**TASK INSTRUCTIONS**. Extract exactly those lines that lie between the start of the material and the line with "[HSE06] TlDySe2 [R-3m, #166]", including both boundary lines and no others.

EXCERPTED RECORDS Start Marker

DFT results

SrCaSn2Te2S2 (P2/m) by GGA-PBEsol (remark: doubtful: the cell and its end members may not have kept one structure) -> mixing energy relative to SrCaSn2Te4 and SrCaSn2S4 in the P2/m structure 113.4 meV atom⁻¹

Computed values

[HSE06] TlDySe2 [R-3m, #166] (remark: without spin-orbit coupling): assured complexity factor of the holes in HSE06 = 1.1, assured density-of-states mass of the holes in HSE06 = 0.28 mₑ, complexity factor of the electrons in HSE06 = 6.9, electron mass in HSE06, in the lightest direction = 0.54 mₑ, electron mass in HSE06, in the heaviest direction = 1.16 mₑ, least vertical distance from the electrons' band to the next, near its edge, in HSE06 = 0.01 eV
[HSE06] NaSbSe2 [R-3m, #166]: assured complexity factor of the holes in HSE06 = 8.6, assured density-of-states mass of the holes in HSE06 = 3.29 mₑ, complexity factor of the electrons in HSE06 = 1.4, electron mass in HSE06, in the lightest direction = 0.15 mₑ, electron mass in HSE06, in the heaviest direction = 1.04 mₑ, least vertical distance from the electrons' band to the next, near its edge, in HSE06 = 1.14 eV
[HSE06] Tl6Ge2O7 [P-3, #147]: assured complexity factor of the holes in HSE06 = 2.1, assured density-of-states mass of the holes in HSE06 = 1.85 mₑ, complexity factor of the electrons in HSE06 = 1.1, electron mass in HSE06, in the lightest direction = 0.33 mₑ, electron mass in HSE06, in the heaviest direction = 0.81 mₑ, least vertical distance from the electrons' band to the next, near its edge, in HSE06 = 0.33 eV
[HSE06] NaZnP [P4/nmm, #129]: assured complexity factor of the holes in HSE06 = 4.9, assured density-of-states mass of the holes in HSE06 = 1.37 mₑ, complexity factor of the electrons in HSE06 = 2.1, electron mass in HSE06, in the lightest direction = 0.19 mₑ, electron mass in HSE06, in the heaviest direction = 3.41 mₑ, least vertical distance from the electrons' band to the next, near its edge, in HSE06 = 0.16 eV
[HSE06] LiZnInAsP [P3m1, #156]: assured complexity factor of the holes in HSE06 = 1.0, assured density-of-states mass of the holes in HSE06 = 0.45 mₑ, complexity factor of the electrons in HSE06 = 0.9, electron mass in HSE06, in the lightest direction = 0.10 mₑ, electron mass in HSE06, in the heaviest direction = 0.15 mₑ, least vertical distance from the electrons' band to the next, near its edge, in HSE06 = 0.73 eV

EXCERPTED RECORDS End Marker

**ANSWER TO THE PROBLEM**.
DFT results

SrCaSn2Te2S2 (P2/m) by GGA-PBEsol (remark: doubtful: the cell and its end members may not have kept one structure) -> mixing energy relative to SrCaSn2Te4 and SrCaSn2S4 in the P2/m structure 113.4 meV atom⁻¹

Computed values

[HSE06] TlDySe2 [R-3m, #166] (remark: without spin-orbit coupling): assured complexity factor of the holes in HSE06 = 1.1, assured density-of-states mass of the holes in HSE06 = 0.28 mₑ, complexity factor of the electrons in HSE06 = 6.9, electron mass in HSE06, in the lightest direction = 0.54 mₑ, electron mass in HSE06, in the heaviest direction = 1.16 mₑ, least vertical distance from the electrons' band to the next, near its edge, in HSE06 = 0.01 eV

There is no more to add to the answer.